Assignment =>
Reproduce the entries below exactly, but only from the line containing "N -0.86 3.668 6.544" to the line containing "N -3.183 4.669 18.077", inclusive.

Material shown =>
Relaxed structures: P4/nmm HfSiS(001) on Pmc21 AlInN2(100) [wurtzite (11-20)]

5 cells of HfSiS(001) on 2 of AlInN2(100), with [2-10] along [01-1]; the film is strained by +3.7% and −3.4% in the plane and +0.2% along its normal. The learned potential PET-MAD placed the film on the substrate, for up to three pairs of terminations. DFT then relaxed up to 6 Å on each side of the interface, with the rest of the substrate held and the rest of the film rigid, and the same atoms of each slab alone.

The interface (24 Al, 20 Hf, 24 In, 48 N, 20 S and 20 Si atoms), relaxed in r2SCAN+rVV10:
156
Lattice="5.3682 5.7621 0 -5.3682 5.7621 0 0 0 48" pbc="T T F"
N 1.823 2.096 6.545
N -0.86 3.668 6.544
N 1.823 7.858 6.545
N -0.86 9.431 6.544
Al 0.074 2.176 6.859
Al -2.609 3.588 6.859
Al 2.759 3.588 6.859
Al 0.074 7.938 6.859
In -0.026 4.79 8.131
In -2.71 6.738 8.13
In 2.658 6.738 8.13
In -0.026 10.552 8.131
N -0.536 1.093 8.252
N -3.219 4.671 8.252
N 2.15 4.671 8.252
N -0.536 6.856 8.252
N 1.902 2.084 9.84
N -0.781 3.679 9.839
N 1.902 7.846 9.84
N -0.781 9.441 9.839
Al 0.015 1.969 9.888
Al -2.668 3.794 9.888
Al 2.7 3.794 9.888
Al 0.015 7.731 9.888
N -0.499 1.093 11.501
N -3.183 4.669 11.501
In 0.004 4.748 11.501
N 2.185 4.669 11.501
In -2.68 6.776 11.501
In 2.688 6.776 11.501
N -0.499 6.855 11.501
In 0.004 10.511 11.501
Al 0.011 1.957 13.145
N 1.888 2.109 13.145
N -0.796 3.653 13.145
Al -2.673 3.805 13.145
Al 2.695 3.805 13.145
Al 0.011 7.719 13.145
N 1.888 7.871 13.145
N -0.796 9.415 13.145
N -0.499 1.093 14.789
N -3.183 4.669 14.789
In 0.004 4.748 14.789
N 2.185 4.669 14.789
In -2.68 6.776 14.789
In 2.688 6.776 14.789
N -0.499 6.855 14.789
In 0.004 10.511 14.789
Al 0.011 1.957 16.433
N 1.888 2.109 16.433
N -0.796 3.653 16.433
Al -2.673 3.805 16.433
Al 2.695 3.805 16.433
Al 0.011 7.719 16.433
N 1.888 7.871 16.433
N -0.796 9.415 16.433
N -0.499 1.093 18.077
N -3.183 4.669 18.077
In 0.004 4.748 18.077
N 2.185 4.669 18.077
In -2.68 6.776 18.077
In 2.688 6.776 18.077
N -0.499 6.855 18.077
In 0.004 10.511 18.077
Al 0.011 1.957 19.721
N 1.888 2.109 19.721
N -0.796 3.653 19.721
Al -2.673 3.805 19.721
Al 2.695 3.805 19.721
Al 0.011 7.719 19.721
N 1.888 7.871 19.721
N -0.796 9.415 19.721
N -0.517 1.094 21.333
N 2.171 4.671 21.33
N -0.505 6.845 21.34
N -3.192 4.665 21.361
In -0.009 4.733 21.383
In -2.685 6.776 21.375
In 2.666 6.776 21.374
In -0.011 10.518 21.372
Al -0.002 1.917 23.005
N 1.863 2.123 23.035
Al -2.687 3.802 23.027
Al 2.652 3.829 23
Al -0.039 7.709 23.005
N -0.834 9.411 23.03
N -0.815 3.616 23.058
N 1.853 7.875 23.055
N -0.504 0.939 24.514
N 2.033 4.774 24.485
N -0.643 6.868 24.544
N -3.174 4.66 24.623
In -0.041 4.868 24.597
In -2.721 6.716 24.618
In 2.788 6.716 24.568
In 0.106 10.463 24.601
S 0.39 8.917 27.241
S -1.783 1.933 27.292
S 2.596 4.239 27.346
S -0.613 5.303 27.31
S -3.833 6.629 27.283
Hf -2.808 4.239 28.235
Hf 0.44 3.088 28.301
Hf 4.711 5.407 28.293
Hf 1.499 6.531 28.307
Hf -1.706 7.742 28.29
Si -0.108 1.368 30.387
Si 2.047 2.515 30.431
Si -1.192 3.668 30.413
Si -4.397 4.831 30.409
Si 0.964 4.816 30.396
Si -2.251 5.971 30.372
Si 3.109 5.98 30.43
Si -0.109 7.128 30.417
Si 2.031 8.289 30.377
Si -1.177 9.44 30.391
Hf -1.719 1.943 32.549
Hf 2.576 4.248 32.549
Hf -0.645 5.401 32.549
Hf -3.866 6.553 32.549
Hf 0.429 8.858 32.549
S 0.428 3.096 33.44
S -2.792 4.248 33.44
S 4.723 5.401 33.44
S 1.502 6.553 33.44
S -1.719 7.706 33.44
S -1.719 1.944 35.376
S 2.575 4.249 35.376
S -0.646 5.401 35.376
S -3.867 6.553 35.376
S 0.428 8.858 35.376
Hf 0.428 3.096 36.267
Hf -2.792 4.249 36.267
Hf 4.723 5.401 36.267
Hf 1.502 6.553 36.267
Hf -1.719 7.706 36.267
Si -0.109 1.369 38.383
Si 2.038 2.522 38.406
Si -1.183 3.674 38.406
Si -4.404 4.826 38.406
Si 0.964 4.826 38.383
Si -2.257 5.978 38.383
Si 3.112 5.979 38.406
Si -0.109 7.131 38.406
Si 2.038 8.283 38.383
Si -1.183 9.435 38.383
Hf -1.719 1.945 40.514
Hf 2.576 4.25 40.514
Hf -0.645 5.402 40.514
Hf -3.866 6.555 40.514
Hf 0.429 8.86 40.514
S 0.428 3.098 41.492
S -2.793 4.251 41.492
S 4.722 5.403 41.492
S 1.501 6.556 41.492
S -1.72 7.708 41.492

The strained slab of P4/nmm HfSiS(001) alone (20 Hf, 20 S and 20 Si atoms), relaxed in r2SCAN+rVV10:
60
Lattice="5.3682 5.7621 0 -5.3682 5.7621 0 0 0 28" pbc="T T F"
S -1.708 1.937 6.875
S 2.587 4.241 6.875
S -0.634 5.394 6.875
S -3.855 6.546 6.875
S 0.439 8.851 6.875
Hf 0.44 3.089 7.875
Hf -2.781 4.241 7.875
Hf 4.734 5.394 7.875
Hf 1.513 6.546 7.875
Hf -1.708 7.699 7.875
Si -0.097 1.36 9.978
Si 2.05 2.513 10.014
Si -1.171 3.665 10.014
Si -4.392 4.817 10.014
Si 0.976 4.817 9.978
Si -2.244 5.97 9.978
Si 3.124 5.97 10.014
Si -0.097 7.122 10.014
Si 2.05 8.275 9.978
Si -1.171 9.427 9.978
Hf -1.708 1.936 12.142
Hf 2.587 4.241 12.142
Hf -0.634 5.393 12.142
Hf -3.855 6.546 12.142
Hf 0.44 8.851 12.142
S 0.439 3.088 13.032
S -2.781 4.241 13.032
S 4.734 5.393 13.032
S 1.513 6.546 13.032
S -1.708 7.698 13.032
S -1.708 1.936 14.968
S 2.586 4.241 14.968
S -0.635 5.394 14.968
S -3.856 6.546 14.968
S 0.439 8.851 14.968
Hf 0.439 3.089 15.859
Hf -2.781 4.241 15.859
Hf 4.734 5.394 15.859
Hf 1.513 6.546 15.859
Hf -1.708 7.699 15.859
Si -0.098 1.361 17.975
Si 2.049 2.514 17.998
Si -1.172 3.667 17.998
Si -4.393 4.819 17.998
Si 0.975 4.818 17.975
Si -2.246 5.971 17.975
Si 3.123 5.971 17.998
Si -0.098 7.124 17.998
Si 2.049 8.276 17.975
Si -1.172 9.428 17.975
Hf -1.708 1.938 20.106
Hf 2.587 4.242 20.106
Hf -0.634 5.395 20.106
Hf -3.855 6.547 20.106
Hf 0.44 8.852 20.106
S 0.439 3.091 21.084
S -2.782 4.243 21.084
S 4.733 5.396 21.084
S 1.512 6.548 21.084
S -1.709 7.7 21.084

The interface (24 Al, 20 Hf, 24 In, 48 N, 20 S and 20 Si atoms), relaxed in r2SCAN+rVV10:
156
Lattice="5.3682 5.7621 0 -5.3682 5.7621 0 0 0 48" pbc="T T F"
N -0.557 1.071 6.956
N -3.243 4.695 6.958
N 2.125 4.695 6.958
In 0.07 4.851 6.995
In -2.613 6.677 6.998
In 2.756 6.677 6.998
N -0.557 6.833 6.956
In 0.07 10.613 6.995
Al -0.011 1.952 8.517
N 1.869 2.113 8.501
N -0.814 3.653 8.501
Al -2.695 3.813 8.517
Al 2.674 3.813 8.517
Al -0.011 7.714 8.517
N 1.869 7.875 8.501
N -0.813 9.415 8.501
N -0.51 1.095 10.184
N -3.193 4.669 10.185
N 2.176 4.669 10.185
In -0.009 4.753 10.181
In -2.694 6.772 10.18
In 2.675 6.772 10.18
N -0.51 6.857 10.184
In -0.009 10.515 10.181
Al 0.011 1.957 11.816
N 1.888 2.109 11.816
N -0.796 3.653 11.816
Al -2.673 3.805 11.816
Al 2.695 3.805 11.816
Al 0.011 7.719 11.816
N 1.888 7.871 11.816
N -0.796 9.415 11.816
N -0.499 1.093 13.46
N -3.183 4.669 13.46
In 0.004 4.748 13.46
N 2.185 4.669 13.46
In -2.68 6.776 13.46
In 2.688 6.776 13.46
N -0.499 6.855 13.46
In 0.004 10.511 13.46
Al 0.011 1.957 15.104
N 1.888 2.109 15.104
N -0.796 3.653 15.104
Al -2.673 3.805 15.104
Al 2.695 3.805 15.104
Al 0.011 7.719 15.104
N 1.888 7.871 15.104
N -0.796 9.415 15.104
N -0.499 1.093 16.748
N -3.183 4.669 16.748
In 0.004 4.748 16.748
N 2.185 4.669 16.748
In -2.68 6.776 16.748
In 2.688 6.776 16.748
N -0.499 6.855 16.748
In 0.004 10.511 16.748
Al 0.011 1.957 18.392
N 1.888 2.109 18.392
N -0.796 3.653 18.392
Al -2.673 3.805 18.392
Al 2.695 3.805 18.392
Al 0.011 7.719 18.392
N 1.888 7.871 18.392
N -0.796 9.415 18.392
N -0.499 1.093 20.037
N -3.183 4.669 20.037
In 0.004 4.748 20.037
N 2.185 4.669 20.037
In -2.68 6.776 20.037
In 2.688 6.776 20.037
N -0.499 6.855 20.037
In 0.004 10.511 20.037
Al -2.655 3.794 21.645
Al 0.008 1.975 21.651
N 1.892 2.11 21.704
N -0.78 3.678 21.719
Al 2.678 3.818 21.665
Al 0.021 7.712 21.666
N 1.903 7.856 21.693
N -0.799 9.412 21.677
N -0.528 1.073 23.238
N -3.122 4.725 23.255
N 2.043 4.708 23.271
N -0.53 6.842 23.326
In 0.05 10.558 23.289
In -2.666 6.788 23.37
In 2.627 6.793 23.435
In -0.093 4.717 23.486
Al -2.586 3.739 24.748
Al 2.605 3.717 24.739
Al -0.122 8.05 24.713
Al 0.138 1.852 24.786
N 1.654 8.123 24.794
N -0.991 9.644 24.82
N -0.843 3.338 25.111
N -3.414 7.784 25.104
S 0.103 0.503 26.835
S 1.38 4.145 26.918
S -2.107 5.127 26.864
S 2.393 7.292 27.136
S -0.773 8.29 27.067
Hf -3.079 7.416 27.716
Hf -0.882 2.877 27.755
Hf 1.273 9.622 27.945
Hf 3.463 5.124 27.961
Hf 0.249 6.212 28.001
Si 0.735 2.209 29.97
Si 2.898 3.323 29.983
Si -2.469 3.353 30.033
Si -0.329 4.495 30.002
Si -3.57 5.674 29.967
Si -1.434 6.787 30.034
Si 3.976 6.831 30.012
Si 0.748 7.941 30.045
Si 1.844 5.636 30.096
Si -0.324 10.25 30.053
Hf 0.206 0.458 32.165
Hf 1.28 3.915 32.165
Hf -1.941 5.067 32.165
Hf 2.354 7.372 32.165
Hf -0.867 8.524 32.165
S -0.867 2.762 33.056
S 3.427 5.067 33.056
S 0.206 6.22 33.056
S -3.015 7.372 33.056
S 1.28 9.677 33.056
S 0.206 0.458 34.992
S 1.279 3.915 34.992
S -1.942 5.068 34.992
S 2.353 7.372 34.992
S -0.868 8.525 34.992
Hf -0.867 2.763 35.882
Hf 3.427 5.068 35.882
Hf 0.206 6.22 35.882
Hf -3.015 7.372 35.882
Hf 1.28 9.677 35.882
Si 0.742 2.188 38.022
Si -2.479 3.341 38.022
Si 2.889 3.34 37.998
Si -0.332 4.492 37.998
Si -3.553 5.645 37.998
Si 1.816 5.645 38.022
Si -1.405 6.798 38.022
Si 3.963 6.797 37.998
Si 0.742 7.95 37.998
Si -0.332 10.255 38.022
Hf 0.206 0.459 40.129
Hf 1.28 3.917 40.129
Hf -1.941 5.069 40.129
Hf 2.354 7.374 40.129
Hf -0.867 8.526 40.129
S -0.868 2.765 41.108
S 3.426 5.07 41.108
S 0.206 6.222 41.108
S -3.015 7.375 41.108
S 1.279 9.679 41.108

--

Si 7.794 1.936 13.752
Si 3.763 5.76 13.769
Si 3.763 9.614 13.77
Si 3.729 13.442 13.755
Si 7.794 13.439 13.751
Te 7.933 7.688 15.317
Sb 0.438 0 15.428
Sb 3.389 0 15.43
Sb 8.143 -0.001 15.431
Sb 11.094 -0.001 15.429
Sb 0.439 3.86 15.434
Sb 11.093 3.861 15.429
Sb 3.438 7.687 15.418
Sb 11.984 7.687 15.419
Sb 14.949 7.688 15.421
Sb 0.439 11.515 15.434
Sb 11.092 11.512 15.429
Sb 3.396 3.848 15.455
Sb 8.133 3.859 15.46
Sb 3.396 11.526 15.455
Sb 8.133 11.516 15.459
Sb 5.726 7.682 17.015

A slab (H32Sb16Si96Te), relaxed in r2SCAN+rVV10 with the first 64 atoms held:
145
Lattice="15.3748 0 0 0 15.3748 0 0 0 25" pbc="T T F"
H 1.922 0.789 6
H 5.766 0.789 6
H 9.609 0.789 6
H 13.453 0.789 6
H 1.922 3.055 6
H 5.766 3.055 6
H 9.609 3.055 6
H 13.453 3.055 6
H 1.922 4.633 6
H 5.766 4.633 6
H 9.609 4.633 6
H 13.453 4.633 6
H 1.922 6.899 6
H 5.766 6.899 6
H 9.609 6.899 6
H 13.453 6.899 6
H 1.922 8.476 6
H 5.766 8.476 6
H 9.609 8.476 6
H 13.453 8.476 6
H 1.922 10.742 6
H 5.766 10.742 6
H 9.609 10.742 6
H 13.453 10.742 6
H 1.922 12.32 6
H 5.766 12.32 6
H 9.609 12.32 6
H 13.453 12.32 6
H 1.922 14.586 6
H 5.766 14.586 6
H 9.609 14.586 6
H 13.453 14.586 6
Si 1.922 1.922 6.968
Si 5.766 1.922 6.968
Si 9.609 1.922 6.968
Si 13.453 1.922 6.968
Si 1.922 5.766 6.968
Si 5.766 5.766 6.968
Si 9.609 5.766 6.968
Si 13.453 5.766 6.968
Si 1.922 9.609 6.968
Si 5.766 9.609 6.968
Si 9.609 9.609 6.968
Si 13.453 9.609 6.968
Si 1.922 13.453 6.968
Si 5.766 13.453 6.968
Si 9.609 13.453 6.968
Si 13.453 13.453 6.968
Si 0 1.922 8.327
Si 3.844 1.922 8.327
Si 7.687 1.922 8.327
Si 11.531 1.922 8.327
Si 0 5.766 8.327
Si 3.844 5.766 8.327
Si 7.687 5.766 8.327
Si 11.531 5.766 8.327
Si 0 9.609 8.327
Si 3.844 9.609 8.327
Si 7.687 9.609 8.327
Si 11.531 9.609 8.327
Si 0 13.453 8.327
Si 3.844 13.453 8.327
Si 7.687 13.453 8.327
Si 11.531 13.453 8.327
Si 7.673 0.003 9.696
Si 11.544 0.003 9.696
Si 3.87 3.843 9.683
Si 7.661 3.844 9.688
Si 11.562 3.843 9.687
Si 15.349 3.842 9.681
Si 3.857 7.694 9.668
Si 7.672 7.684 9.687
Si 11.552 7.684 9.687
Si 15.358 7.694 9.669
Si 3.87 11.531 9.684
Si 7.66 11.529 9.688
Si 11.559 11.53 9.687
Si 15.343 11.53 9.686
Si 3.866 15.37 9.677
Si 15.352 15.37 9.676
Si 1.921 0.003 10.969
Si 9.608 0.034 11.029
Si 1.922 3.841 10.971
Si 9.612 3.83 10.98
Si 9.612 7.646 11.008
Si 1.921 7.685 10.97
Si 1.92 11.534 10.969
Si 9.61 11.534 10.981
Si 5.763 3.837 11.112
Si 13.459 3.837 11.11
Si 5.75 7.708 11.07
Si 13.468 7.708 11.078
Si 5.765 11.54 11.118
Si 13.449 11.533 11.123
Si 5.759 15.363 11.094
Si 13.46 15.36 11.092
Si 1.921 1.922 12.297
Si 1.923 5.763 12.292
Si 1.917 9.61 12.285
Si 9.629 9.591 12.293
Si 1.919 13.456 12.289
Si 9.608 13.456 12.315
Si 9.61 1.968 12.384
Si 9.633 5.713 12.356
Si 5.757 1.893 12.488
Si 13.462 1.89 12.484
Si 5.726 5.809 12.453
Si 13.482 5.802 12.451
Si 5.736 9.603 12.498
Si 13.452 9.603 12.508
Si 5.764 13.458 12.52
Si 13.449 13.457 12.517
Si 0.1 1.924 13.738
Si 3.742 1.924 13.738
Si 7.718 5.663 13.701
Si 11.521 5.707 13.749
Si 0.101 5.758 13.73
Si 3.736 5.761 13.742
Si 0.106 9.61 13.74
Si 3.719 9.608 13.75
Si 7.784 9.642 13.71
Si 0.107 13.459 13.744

Solution below =>
N -0.86 3.668 6.544
N 1.823 7.858 6.545
N -0.86 9.431 6.544
Al 0.074 2.176 6.859
Al -2.609 3.588 6.859
Al 2.759 3.588 6.859
Al 0.074 7.938 6.859
In -0.026 4.79 8.131
In -2.71 6.738 8.13
In 2.658 6.738 8.13
In -0.026 10.552 8.131
N -0.536 1.093 8.252
N -3.219 4.671 8.252
N 2.15 4.671 8.252
N -0.536 6.856 8.252
N 1.902 2.084 9.84
N -0.781 3.679 9.839
N 1.902 7.846 9.84
N -0.781 9.441 9.839
Al 0.015 1.969 9.888
Al -2.668 3.794 9.888
Al 2.7 3.794 9.888
Al 0.015 7.731 9.888
N -0.499 1.093 11.501
N -3.183 4.669 11.501
In 0.004 4.748 11.501
N 2.185 4.669 11.501
In -2.68 6.776 11.501
In 2.688 6.776 11.501
N -0.499 6.855 11.501
In 0.004 10.511 11.501
Al 0.011 1.957 13.145
N 1.888 2.109 13.145
N -0.796 3.653 13.145
Al -2.673 3.805 13.145
Al 2.695 3.805 13.145
Al 0.011 7.719 13.145
N 1.888 7.871 13.145
N -0.796 9.415 13.145
N -0.499 1.093 14.789
N -3.183 4.669 14.789
In 0.004 4.748 14.789
N 2.185 4.669 14.789
In -2.68 6.776 14.789
In 2.688 6.776 14.789
N -0.499 6.855 14.789
In 0.004 10.511 14.789
Al 0.011 1.957 16.433
N 1.888 2.109 16.433
N -0.796 3.653 16.433
Al -2.673 3.805 16.433
Al 2.695 3.805 16.433
Al 0.011 7.719 16.433
N 1.888 7.871 16.433
N -0.796 9.415 16.433
N -0.499 1.093 18.077
N -3.183 4.669 18.077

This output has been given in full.